Exercise directions:
Among the lines below, copy exactly those from the one with "Ga 9.312 2.036 -8.728" through the one with "S 11.585 -3.775 -5.387", counting both ends.

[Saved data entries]
■ ■ ■ ■
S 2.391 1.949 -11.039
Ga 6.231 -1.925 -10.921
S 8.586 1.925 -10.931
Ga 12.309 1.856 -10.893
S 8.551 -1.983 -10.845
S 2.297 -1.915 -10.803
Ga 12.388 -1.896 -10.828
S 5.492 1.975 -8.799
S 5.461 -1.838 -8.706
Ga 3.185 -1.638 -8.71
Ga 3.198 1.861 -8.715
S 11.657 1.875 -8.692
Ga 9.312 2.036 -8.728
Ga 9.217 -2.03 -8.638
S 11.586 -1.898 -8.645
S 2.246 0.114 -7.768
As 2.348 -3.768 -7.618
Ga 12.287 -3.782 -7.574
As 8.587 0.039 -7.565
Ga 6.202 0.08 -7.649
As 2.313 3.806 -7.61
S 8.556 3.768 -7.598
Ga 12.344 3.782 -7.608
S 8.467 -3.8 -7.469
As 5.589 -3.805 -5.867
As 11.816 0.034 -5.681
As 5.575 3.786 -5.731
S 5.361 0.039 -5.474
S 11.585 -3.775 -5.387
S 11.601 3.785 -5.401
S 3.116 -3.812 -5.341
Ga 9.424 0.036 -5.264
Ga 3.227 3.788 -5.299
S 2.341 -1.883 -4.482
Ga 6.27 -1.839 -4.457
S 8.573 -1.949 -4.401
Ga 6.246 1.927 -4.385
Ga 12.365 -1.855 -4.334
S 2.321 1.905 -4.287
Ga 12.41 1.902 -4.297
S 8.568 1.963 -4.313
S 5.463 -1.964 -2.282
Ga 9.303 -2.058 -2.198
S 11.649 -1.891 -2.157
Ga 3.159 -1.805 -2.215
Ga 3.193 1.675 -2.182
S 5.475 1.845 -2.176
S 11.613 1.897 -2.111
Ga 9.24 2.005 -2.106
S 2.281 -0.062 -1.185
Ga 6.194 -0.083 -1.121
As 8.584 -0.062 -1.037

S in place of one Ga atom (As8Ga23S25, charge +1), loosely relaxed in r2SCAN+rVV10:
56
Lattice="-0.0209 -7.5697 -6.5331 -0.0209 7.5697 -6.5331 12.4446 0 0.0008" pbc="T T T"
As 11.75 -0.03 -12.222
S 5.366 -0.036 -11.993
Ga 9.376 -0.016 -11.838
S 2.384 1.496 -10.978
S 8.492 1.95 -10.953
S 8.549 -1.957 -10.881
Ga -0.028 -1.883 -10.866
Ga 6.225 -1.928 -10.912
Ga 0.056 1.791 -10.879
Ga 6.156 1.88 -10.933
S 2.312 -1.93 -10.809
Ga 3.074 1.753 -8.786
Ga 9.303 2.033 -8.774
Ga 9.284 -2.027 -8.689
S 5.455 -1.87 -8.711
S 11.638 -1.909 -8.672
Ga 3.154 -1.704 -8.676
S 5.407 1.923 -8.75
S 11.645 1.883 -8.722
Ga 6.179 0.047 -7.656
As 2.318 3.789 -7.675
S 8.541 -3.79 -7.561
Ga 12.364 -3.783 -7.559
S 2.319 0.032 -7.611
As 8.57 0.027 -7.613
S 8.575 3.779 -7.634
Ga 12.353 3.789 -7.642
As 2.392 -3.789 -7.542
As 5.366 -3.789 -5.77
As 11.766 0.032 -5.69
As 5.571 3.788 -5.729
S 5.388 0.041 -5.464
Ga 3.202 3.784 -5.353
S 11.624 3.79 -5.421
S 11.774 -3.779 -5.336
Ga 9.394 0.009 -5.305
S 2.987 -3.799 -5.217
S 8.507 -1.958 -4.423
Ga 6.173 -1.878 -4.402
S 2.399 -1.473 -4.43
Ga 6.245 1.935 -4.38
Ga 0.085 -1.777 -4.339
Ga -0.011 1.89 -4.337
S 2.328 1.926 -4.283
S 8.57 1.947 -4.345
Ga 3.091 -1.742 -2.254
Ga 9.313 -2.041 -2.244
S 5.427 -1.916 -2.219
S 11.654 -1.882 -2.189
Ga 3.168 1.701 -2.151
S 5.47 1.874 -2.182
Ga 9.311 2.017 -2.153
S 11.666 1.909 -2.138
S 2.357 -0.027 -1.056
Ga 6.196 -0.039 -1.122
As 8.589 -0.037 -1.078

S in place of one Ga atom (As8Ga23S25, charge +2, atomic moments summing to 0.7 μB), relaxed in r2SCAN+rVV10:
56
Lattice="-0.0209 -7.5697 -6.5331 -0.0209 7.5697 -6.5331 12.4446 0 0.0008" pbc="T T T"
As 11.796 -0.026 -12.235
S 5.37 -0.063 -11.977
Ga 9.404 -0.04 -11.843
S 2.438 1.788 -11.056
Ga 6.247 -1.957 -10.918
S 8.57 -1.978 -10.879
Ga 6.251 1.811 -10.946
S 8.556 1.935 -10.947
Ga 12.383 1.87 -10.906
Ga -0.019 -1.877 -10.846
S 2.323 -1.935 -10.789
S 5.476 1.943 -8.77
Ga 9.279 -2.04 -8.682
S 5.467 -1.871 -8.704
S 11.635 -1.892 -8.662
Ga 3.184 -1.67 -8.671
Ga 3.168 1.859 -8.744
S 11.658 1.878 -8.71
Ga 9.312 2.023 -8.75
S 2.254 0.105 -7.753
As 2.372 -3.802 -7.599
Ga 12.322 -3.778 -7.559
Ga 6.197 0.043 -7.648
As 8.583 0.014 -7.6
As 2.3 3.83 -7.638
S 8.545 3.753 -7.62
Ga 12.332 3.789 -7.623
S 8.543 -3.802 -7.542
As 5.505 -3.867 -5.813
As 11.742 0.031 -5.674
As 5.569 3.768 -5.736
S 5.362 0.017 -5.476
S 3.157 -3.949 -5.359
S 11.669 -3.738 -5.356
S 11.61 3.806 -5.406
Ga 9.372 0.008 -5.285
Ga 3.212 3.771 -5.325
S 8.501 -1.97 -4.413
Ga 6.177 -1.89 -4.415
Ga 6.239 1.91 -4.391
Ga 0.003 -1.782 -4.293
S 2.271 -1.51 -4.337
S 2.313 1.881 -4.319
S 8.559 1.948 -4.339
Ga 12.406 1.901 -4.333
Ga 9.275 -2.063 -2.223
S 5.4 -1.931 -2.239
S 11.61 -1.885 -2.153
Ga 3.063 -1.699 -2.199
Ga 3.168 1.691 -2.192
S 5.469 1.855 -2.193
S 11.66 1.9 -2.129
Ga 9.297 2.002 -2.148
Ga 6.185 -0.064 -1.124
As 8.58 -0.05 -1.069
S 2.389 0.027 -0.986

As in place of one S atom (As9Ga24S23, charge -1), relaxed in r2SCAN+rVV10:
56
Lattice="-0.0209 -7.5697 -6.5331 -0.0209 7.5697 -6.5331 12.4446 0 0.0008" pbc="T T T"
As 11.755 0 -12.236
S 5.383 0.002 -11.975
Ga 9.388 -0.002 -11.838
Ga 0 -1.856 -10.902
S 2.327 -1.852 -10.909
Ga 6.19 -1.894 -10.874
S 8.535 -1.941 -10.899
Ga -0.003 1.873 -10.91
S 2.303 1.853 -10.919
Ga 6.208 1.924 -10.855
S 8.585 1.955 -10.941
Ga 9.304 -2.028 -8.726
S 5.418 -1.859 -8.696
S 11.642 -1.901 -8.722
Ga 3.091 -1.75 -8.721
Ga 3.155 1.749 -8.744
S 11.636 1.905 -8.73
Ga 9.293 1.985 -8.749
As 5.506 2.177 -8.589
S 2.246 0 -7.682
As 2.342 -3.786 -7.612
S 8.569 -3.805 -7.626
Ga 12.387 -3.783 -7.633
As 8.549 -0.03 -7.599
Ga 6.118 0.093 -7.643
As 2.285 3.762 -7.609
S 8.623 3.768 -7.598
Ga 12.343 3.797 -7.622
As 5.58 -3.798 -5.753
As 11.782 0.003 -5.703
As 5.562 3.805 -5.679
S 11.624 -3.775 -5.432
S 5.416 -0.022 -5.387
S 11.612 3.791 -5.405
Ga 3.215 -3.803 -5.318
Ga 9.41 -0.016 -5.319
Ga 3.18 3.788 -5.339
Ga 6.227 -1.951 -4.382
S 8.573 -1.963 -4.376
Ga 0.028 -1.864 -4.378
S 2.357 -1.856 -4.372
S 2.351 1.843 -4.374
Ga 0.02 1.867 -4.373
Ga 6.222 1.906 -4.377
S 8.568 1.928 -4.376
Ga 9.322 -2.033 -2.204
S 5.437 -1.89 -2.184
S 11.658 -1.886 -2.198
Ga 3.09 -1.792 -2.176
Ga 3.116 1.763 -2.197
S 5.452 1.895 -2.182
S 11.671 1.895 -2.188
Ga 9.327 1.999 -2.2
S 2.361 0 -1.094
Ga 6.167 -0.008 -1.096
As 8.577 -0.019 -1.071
■ ■ ■ ■
Result for this exercise:
Ga 9.312 2.036 -8.728
Ga 9.217 -2.03 -8.638
S 11.586 -1.898 -8.645
S 2.246 0.114 -7.768
As 2.348 -3.768 -7.618
Ga 12.287 -3.782 -7.574
As 8.587 0.039 -7.565
Ga 6.202 0.08 -7.649
As 2.313 3.806 -7.61
S 8.556 3.768 -7.598
Ga 12.344 3.782 -7.608
S 8.467 -3.8 -7.469
As 5.589 -3.805 -5.867
As 11.816 0.034 -5.681
As 5.575 3.786 -5.731
S 5.361 0.039 -5.474
S 11.585 -3.775 -5.387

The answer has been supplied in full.